What you will do → Only the lines from the one containing "When AgCuAl2Te4 (I-42m)" through the end of the listing below are to be reproduced, exactly as they stand.

The input →
Computed values

When Ga2Al3P5 (Imm2, orthorhombic) is calculated with MACE-MPA-0 (machine-learned potential), the G_VRH is 42.94 GPa, the Hill Young's modulus EH is 111.0 GPa, the Poisson's ratio (Hill) is 0.293, the Vickers hardness predicted by an empirical model is 6.484 GPa, the polycrystalline longitudinal sound velocity is 6.995 km/s and the transverse elastic wave velocity in the polycrystal is 3.785 km/s.
When Al2CoPt2Pd4 (Cm, monoclinic) is calculated with EAM (force field) (remark: doubtful: it relaxed to a cell whose proportions differ from the given one's by over 8%), the G_VRH is 58.54 GPa, the Hill Young's modulus EH is 160.0 GPa, the frequency of the highest optical mode at Γ in the computed cell is 302.6 1/cm, the Poisson's ratio (Hill) is 0.367, the polycrystalline longitudinal sound velocity is 4.853 km/s and the transverse elastic wave velocity in the polycrystal is 2.226 km/s.
We ran PET-OMat-S (machine-learned potential) on Ni3PdFe (P-1, triclinic) and found that its G_VRH is 75.27 GPa, its Hill Young's modulus EH is 197.6 GPa, its Poisson's ratio (Hill) is 0.312, its polycrystalline longitudinal sound velocity is 5.424 km/s, its transverse elastic wave velocity in the polycrystal is 2.833 km/s and its Debye temperature from elastic constants is 412.4 K.
When MgHg2SeTe2 (Cm) is calculated with PET-MAD-S 1.6 (machine-learned potential), the G_VRH is 12.32 GPa, the Hill Young's modulus EH is 33.58 GPa, the Poisson's ratio (Hill) is 0.363, the polycrystalline longitudinal sound velocity is 2.987 km/s, the transverse elastic wave velocity in the polycrystal is 1.386 km/s and the Debye temperature from elastic constants is 145.2 K.
We ran PET-OMAD-S (machine-learned potential) on Al4MgCa (F-43m, cubic) and found that its G_VRH is 20.94 GPa, its Hill Young's modulus EH is 55.83 GPa, its elastic tensor component C11 is 85.30 GPa, its elastic tensor component C12 is 41.15 GPa, its elastic tensor component C44 is 20.21 GPa and its Poisson's ratio (Hill) is 0.333.
We ran EAM (force field) on Au8W3Mo (Imm2, orthorhombic) and found that its G_VRH is 31.30 GPa, its Hill Young's modulus EH is 88.36 GPa, its frequency of the highest optical mode at Γ in the computed cell is 154.1 1/cm, its mixing energy relative to MoAu2 and WAu2 in the Cmcm structure is 1.550 meV atom⁻¹, its Poisson's ratio (Hill) is 0.411 and its polycrystalline longitudinal sound velocity is 3.444 km/s.
We ran PET-OMat-S+D3(BJ) (machine-learned potential) on Ga2TeS (P6_3mc, hexagonal) and found that its G_VRH is 16.42 GPa, its Hill Young's modulus EH is 41.60 GPa, its elastic tensor component C11 is 80.67 GPa, its elastic tensor component C12 is 21.51 GPa, its elastic tensor component C13 is 10.33 GPa and its elastic tensor component C33 is 40.25 GPa.
We ran PET-OMAD-S (machine-learned potential) on Al6PAs5 (Cm, monoclinic) and found that its G_VRH is 37.04 GPa, its Hill Young's modulus EH is 94.44 GPa, its Poisson's ratio (Hill) is 0.275, its Vickers hardness predicted by an empirical model is 5.594 GPa, its polycrystalline longitudinal sound velocity is 5.840 km/s and its transverse elastic wave velocity in the polycrystal is 3.255 km/s.
We ran MACE-MPA-0 (machine-learned potential) on InAl4BP6 (Cm) and found that its G_VRH is 39.91 GPa, its Hill Young's modulus EH is 104.3 GPa, its frequency of the highest optical mode at Γ in the computed cell is 484.9 1/cm, its Poisson's ratio (Hill) is 0.307, its Vickers hardness predicted by an empirical model is 6.026 GPa and its polycrystalline longitudinal sound velocity is 7.057 km/s.
We ran PET-OMat-S (machine-learned potential) on Ga3RhIr2Zr3 (P-62m, hexagonal) and found that its G_VRH is 66.52 GPa, its Hill Young's modulus EH is 174.6 GPa, its elastic tensor component C11 is 254.6 GPa, its elastic tensor component C12 is 115.6 GPa, its elastic tensor component C13 is 126.5 GPa and its elastic tensor component C33 is 172.6 GPa.
When Mo3Sb (Pm-3n, cubic) is calculated with SevenNet-0 (machine-learned potential), the G_VRH is 58.98 GPa, the Hill Young's modulus EH is 161.4 GPa, the elastic tensor component C11 is 342.1 GPa, the elastic tensor component C12 is 136.3 GPa, the elastic tensor component C44 is 39.92 GPa and the frequency of the highest optical mode at Γ in the computed cell is 231.2 1/cm.
We ran PET-OMat-S+D3(BJ) (machine-learned potential) on Zn3Mg2STe4 (R3m, rhombohedral) and found that its G_VRH is 16.78 GPa, its Hill Young's modulus EH is 44.97 GPa, its elastic tensor component C11 is 74.88 GPa, its elastic tensor component C12 is 35.73 GPa, its elastic tensor component C13 is 29.91 GPa and its elastic tensor component C33 is 81.25 GPa.
We ran r2SCAN on SnAuScS4 (Imma, orthorhombic) and found that its G_VRH is 24.61 GPa, its Hill Young's modulus EH is 66.91 GPa, its frequency of the highest optical mode at Γ in the computed cell is 364.8 1/cm, its Poisson's ratio (Hill) is 0.359, its polycrystalline longitudinal sound velocity is 4.605 km/s and its transverse elastic wave velocity in the polycrystal is 2.158 km/s.
We ran PBEsol on Na4SeS3 (P3m1, trigonal) and found that its G_VRH is 14.72 GPa, its Hill Young's modulus EH is 37.33 GPa, its frequency of the highest optical mode at Γ in the computed cell is 433.2 1/cm, its mixing energy relative to NaSe and NaS in the P63/mmc structure is 6.770 meV atom⁻¹, its Poisson's ratio (Hill) is 0.268 and its polycrystalline longitudinal sound velocity is 4.323 km/s.
When SnZrHfS6 (R3, rhombohedral) is calculated with SevenNet-l3i5+D3(BJ) (machine-learned potential), the G_VRH is 24.31 GPa, the Hill Young's modulus EH is 61.21 GPa, the elastic tensor component C11 is 117.2 GPa, the elastic tensor component C12 is 36.42 GPa, the elastic tensor component C13 is 17.49 GPa and the elastic tensor component C33 is 47.64 GPa.
When Sr2PAt (R-3m, rhombohedral) is calculated with PBEsol, the G_VRH is 18.72 GPa, the Hill Young's modulus EH is 46.74 GPa, the elastic tensor component C11 is 61.70 GPa, the elastic tensor component C12 is 17.51 GPa, the elastic tensor component C13 is 18.85 GPa and the elastic tensor component C33 is 46.92 GPa.
When Mn3Fe4Co (Pmm2) is calculated with MEAM (force field), the G_VRH is 46.92 GPa, the Hill Young's modulus EH is 128.7 GPa, the frequency of the highest optical mode at Γ in the computed cell is 280.6 1/cm, the mixing energy relative to Mn3Fe5 and Mn3Co5 in the Pmm2 structure is -28.86 meV atom⁻¹, the Poisson's ratio (Hill) is 0.371 and the polycrystalline longitudinal sound velocity is 5.420 km/s.
When Li4Ta7Nb5O32 (P1) is calculated with SevenNet-0+D3(BJ) (machine-learned potential), the G_VRH is 54.04 GPa, the Hill Young's modulus EH is 137.3 GPa, the frequency of the highest optical mode at Γ in the computed cell is 881.7 1/cm, the mixing energy relative to LiNb3O8 and LiTa3O8 in the P21/c structure is -0.645 meV atom⁻¹, the Poisson's ratio (Hill) is 0.271 and the polycrystalline longitudinal sound velocity is 5.036 km/s.
When Ni6Pt (R-3m, rhombohedral) is calculated with PET-OMat-S (machine-learned potential), the G_VRH is 93.60 GPa, the Hill Young's modulus EH is 244.3 GPa, the elastic tensor component C11 is 361.6 GPa, the elastic tensor component C12 is 152.5 GPa, the elastic tensor component C13 is 121.3 GPa and the elastic tensor component C33 is 365.3 GPa.
When NiRuY2 (P4/mmm, tetragonal) is calculated with SevenNet-0 (machine-learned potential), the G_VRH is 24.86 GPa, the Hill Young's modulus EH is 69.19 GPa, the elastic tensor component C11 is 164.2 GPa, the elastic tensor component C12 is 86.91 GPa, the elastic tensor component C13 is 81.10 GPa and the elastic tensor component C33 is 136.2 GPa.
We ran PET-MAD-S 1.6 (machine-learned potential) on Sn8Cu2AuPd3 (Pm, monoclinic) and found that its G_VRH is 25.77 GPa, its Hill Young's modulus EH is 70.00 GPa, its frequency of the highest optical mode at Γ in the computed cell is 208.4 1/cm, its mixing energy relative to Pd2CuSn4 and Au2CuSn4 in the R-3m structure is -2.901 meV atom⁻¹, its Poisson's ratio (Hill) is 0.358 and its polycrystalline longitudinal sound velocity is 3.628 km/s.
We ran SevenNet-0 (machine-learned potential) on MnFe4Pt4Ni (P4mm) (remark: not the ground state) and found that its G_VRH is 76.29 GPa, its Hill Young's modulus EH is 196.7 GPa, its elastic tensor component C11 is 259.9 GPa, its elastic tensor component C12 is 101.7 GPa, its elastic tensor component C13 is 102.4 GPa and its elastic tensor component C33 is 266.8 GPa.
When Ni3W (Pm-3n, cubic) is calculated with EAM (force field), the G_VRH is 28.24 GPa, the Hill Young's modulus EH is 80.65 GPa, the elastic tensor component C11 is 348.6 GPa, the elastic tensor component C12 is 106.2 GPa, the elastic tensor component C44 is 3.58 GPa and the Poisson's ratio (Hill) is 0.428.
We ran PET-MAD-S 1.6+D3(BJ) (machine-learned potential) on In2K2AsP (P-1, triclinic) and found that its G_VRH is 7.89 GPa, its Hill Young's modulus EH is 21.81 GPa, its frequency of the highest optical mode at Γ in the computed cell is 268.1 1/cm, its mixing energy relative to KInP and KInAs in the C2/m structure is 0.721 meV atom⁻¹, its Poisson's ratio (Hill) is 0.381 and its polycrystalline longitudinal sound velocity is 3.252 km/s.
We ran PET-OMAD-S (machine-learned potential) on Sn2GaIn9 (Pmmm, orthorhombic) (remark: doubtful: it relaxed to a cell whose proportions differ from the given one's by over 8%) and found that its G_VRH is 4.84 GPa, its Hill Young's modulus EH is 14.01 GPa, its Poisson's ratio (Hill) is 0.446, its polycrystalline longitudinal sound velocity is 2.601 km/s, its transverse elastic wave velocity in the polycrystal is 0.811 km/s and its Debye temperature from elastic constants is 93.81 K.
We ran CHGNet 0.3.0 (machine-learned potential) on WSi3O8 (C222) and found that its G_VRH is 77.58 GPa, its Hill Young's modulus EH is 204.7 GPa, its frequency of the highest optical mode at Γ in the computed cell is 917.1 1/cm, its Poisson's ratio (Hill) is 0.319, its polycrystalline longitudinal sound velocity is 7.296 km/s and its transverse elastic wave velocity in the polycrystal is 3.759 km/s.
We ran PET-OMat-S (machine-learned potential) on sodium chromate (I-42m, tetragonal) and found that its G_VRH is 7.01 GPa, its Hill Young's modulus EH is 19.32 GPa, its elastic tensor component C11 is 36.72 GPa, its elastic tensor component C12 is 22.97 GPa, its elastic tensor component C13 is 22.83 GPa and its elastic tensor component C33 is 30.36 GPa.
We ran MACE-MPA-0 (machine-learned potential) on NbTiSi4 (C2/m, monoclinic) and found that its G_VRH is 91.62 GPa, its Hill Young's modulus EH is 231.1 GPa, its Poisson's ratio (Hill) is 0.261, its polycrystalline longitudinal sound velocity is 7.690 km/s, its transverse elastic wave velocity in the polycrystal is 4.374 km/s and its Debye temperature from elastic constants is 591.9 K.
We ran PBEsol on ZnCdGeO4 (Cm, monoclinic) and found that its G_VRH is 47.81 GPa, its Hill Young's modulus EH is 129.8 GPa and its Poisson's ratio (Hill) is 0.357.
We ran MACE-MPA-0 (machine-learned potential) on InPd6Sb (P-6m2, hexagonal) and found that its G_VRH is 35.26 GPa, its Hill Young's modulus EH is 97.38 GPa, its elastic tensor component C11 is 189.2 GPa, its elastic tensor component C12 is 111.4 GPa, its elastic tensor component C13 is 101.9 GPa and its elastic tensor component C33 is 216.2 GPa.
When AgCuAl2Te4 (I-42m) is calculated with MACE-MPA-0 (machine-learned potential), the G_VRH is 17.05 GPa, the Hill Young's modulus EH is 45.21 GPa, the elastic tensor component C11 is 55.69 GPa, the elastic tensor component C12 is 37.43 GPa, the elastic tensor component C13 is 35.41 GPa and the elastic tensor component C33 is 62.43 GPa.
When Pd12W2V (I4/m, tetragonal) is calculated with PET-OMat-S (machine-learned potential), the G_VRH is 72.38 GPa, the Hill Young's modulus EH is 192.7 GPa, the elastic tensor component C11 is 268.4 GPa, the elastic tensor component C12 is 126.5 GPa, the elastic tensor component C13 is 168.7 GPa and the elastic tensor component C33 is 250.9 GPa.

Output of the exercise →
When AgCuAl2Te4 (I-42m) is calculated with MACE-MPA-0 (machine-learned potential), the G_VRH is 17.05 GPa, the Hill Young's modulus EH is 45.21 GPa, the elastic tensor component C11 is 55.69 GPa, the elastic tensor component C12 is 37.43 GPa, the elastic tensor component C13 is 35.41 GPa and the elastic tensor component C33 is 62.43 GPa.
When Pd12W2V (I4/m, tetragonal) is calculated with PET-OMat-S (machine-learned potential), the G_VRH is 72.38 GPa, the Hill Young's modulus EH is 192.7 GPa, the elastic tensor component C11 is 268.4 GPa, the elastic tensor component C12 is 126.5 GPa, the elastic tensor component C13 is 168.7 GPa and the elastic tensor component C33 is 250.9 GPa.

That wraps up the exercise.